▶ **What you need to do**
Write down exactly the lines of the listing below, beginning with the one containing "Q: What does" and closing with the final line.

▶ **Provided data**
<<<<

Simulation summary

Q: What does TM give for cubic Pb₃SrO₄ [#221]?
A: The formation energy per atom is -1.52 eV atom⁻¹.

>>>>

▶ **Answer for the task**
Q: What does TM give for cubic Pb₃SrO₄ [#221]?
A: The formation energy per atom is -1.52 eV atom⁻¹.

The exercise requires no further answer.